Set down every line of the data, unchanged and complete.
|---|
Within HSE06, a near-interfacial (V_O + H) defect in the a-Al$_2$O$_3$/bixbyite In$_2$O$_3$(001) heterostructure (within non-crystalline Al$_2$O$_3$, 5.2 Å from interface no. 1) (remark: one site in one model; a metastable level; the passivant doesn't stay bonded at the defect; includes a wider rearrangement of the stack; this method missed its lab check) is found to have an ε(+2/+1) − E$_{VBM}$ of bixbyite In$_2$O$_3$ of 1.22 eV.
the aqueous cleavage of the Ge-Ge bond of GeH(GeH3)(SiH3)-GeH3 (a cluster model of SiGe) by water (3 further explicit waters, in pure water, direct path with no adduct) was studied in r2SCAN-D4/SMD//B3LYP-D4 (remark: this method missed its lab check; in ωB97M-V/SMD it lies below a neighboring minimum, so is no barrier from that side), where its G$_{rel}$ of transition state 2 (H transfer and Ge–O bond rupture, 25 °C, zero at the isolated reactants) equals 154.0 kJ/mol.
Within r²SCAN, an O atom (bonded to 4 In at 2.07 to 2.46 Å) in amorphous indium-gallium oxide (2:1 In:Ga) (pristine structure from quench run 1) (remark: such values missed their lab check; a learned potential made the glass; the sign means little, as η is near 1) is found to have a ¹⁷O quadrupolar coupling constant C_Q of -2.74 MHz and an EFG tensor asymmetry of 0.90.
A missing aluminum atom in Al$_3$Y (space group No. 194) was studied in r2SCAN + transition-state theory with r2SCAN vibrations (remark: this method missed its lab check on diffusion in compounds), where its base-10 logarithm of the point-defect diffusivity (cm²/s) at 300 °C for migration within the basal plane equals -19.1.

crystal  system  functional  remark  result
Ru(0001), with a quarter layer of O in hcp hollows (2×2)  S atom (in OS; bonded to O, and to 2 Ru of the surface) of reacted SOCl2 (split into OS (on Ru) and 2 × Cl (on Ru)), coverage 0.99 per nm²  r2SCAN ΔSCF on r2SCAN+rVV10 geometries  other products may be lower  S 2p3/2 XPS peak position on a Fermi-referenced binding-energy scale calibrated with one measured line 162.86 eV
α-cristobalite SiO2(101) with 4.9 single silanols per nm²  S atom (bonded to O and Si of the surface) of reacted atomic S (turned into HOS (with OH from the slab, on Si)), coverage 0.61 per nm²  r2SCAN ΔSCF on r2SCAN+rVV10 geometries  its lab check passed, but had no case like this; other products may be lower  S 2p3/2 binding energy (referenced to the vacuum level of the adsorbate-free surface, calibrated to one measured line) 169.55 eV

Formula & Symmetry & System & Functional & Remark & Result \\
\hline
trigonal Pd$_3$Co$_{11}$ & P3m1 & - & SevenNet-l3i5 (machine-learned potential) & - & C44 60.56 GPa; Poisson's ratio (Voigt–Reuss–Hill average) 0.356 \\
YScRuAg & P4mm & (110) surface, 9.3 Å film & HSE12s+SOC & - & WF 3.62 eV \\
MgZr3Pt2PdAl2 & Amm2 & (110) surface, 5.2 Å film & PET-OMAD-S (machine-learned potential) & - & surface energy σ 1.86 J m-2 \\
orthorhombic Al$_6$As$_5$Sb & Pmm2 & $\mathrm{Sb_{As}}^{0}$ (site 2 of 3), pure-element reservoirs, 72-atom supercell & DFT (PBEsol) & - & defect formation energy 0.82 eV \\
orthorhombic CrCa$_3$N$_3$ & Cmcm & - & DFT (r2SCAN) & doubtful: differences from other cells or methods may come from unequal k-meshes, smearings or other settings & largest on-site spin moment 0.779 μ_B \\
(101) tetragonal In$_4$ZrSc$_5$ surface & P4/mmm & t$_{film}$ = 9.7 Å & DFT-LDA & doubtful: it includes the strain energy of another functional's geometry & surface energy σ 1.54 J m-2 \\
(010) monoclinic AlCoLa surface & P2$_1$/c & t$_{film}$ = 8.8 Å & r2SCAN+rVV10 & - & average DOS within approximately ±0.2 eV of the Fermi level 0.666 states/eV per atom \\
monoclinic ordered LiSn$_{0.5}$Ge$_{0.5}$S$_2$ & Cm & $\mathrm{Ga_{Ge}}$, 1/4 substitution & DFT (r2SCAN) & - & substitution energy -0.07 eV \\
orthorhombic Ga$_2$CuAgSe$_4$ & Amm2 & - & hybrid DFT (HSE06) & - & volume 23.6 Å^3/atom \\
(110) tetragonal NbTi surface & P4/nmm & t$_{film}$ = 9.2 Å & DFT-LDA & - & average DOS within approximately ±0.2 eV of the Fermi level 1.726 states/eV per atom \\
tetragonal ordered Mg$_{0.5}$Cd$_{0.5}$Se & P$\bar{4}$m2 & - & DFT-LDA & - & calculated largest energy gap near the Fermi level 1.280 eV; calculated energy of the lowest unoccupied state relative to the highest occupied state 1.280 eV \\
tetragonal Ga$_3$AgPt$_4$Ca$_2$ & P$\bar{4}$m2 & $\mathrm{Vac_{Ga}}^{0}$ (8-fold site), pure-element reservoirs, 30-atom supercell & DFT (r2SCAN) & - & defect formation energy 1.49 eV \\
|---|
■ RESULT:
Within HSE06, a near-interfacial (V_O + H) defect in the a-Al$_2$O$_3$/bixbyite In$_2$O$_3$(001) heterostructure (within non-crystalline Al$_2$O$_3$, 5.2 Å from interface no. 1) (remark: one site in one model; a metastable level; the passivant doesn't stay bonded at the defect; includes a wider rearrangement of the stack; this method missed its lab check) is found to have an ε(+2/+1) − E$_{VBM}$ of bixbyite In$_2$O$_3$ of 1.22 eV.
the aqueous cleavage of the Ge-Ge bond of GeH(GeH3)(SiH3)-GeH3 (a cluster model of SiGe) by water (3 further explicit waters, in pure water, direct path with no adduct) was studied in r2SCAN-D4/SMD//B3LYP-D4 (remark: this method missed its lab check; in ωB97M-V/SMD it lies below a neighboring minimum, so is no barrier from that side), where its G$_{rel}$ of transition state 2 (H transfer and Ge–O bond rupture, 25 °C, zero at the isolated reactants) equals 154.0 kJ/mol.
Within r²SCAN, an O atom (bonded to 4 In at 2.07 to 2.46 Å) in amorphous indium-gallium oxide (2:1 In:Ga) (pristine structure from quench run 1) (remark: such values missed their lab check; a learned potential made the glass; the sign means little, as η is near 1) is found to have a ¹⁷O quadrupolar coupling constant C_Q of -2.74 MHz and an EFG tensor asymmetry of 0.90.
A missing aluminum atom in Al$_3$Y (space group No. 194) was studied in r2SCAN + transition-state theory with r2SCAN vibrations (remark: this method missed its lab check on diffusion in compounds), where its base-10 logarithm of the point-defect diffusivity (cm²/s) at 300 °C for migration within the basal plane equals -19.1.

crystal  system  functional  remark  result
Ru(0001), with a quarter layer of O in hcp hollows (2×2)  S atom (in OS; bonded to O, and to 2 Ru of the surface) of reacted SOCl2 (split into OS (on Ru) and 2 × Cl (on Ru)), coverage 0.99 per nm²  r2SCAN ΔSCF on r2SCAN+rVV10 geometries  other products may be lower  S 2p3/2 XPS peak position on a Fermi-referenced binding-energy scale calibrated with one measured line 162.86 eV
α-cristobalite SiO2(101) with 4.9 single silanols per nm²  S atom (bonded to O and Si of the surface) of reacted atomic S (turned into HOS (with OH from the slab, on Si)), coverage 0.61 per nm²  r2SCAN ΔSCF on r2SCAN+rVV10 geometries  its lab check passed, but had no case like this; other products may be lower  S 2p3/2 binding energy (referenced to the vacuum level of the adsorbate-free surface, calibrated to one measured line) 169.55 eV

Formula & Symmetry & System & Functional & Remark & Result \\
\hline
trigonal Pd$_3$Co$_{11}$ & P3m1 & - & SevenNet-l3i5 (machine-learned potential) & - & C44 60.56 GPa; Poisson's ratio (Voigt–Reuss–Hill average) 0.356 \\
YScRuAg & P4mm & (110) surface, 9.3 Å film & HSE12s+SOC & - & WF 3.62 eV \\
MgZr3Pt2PdAl2 & Amm2 & (110) surface, 5.2 Å film & PET-OMAD-S (machine-learned potential) & - & surface energy σ 1.86 J m-2 \\
orthorhombic Al$_6$As$_5$Sb & Pmm2 & $\mathrm{Sb_{As}}^{0}$ (site 2 of 3), pure-element reservoirs, 72-atom supercell & DFT (PBEsol) & - & defect formation energy 0.82 eV \\
orthorhombic CrCa$_3$N$_3$ & Cmcm & - & DFT (r2SCAN) & doubtful: differences from other cells or methods may come from unequal k-meshes, smearings or other settings & largest on-site spin moment 0.779 μ_B \\
(101) tetragonal In$_4$ZrSc$_5$ surface & P4/mmm & t$_{film}$ = 9.7 Å & DFT-LDA & doubtful: it includes the strain energy of another functional's geometry & surface energy σ 1.54 J m-2 \\
(010) monoclinic AlCoLa surface & P2$_1$/c & t$_{film}$ = 8.8 Å & r2SCAN+rVV10 & - & average DOS within approximately ±0.2 eV of the Fermi level 0.666 states/eV per atom \\
monoclinic ordered LiSn$_{0.5}$Ge$_{0.5}$S$_2$ & Cm & $\mathrm{Ga_{Ge}}$, 1/4 substitution & DFT (r2SCAN) & - & substitution energy -0.07 eV \\
orthorhombic Ga$_2$CuAgSe$_4$ & Amm2 & - & hybrid DFT (HSE06) & - & volume 23.6 Å^3/atom \\
(110) tetragonal NbTi surface & P4/nmm & t$_{film}$ = 9.2 Å & DFT-LDA & - & average DOS within approximately ±0.2 eV of the Fermi level 1.726 states/eV per atom \\
tetragonal ordered Mg$_{0.5}$Cd$_{0.5}$Se & P$\bar{4}$m2 & - & DFT-LDA & - & calculated largest energy gap near the Fermi level 1.280 eV; calculated energy of the lowest unoccupied state relative to the highest occupied state 1.280 eV \\
tetragonal Ga$_3$AgPt$_4$Ca$_2$ & P$\bar{4}$m2 & $\mathrm{Vac_{Ga}}^{0}$ (8-fold site), pure-element reservoirs, 30-atom supercell & DFT (r2SCAN) & - & defect formation energy 1.49 eV \\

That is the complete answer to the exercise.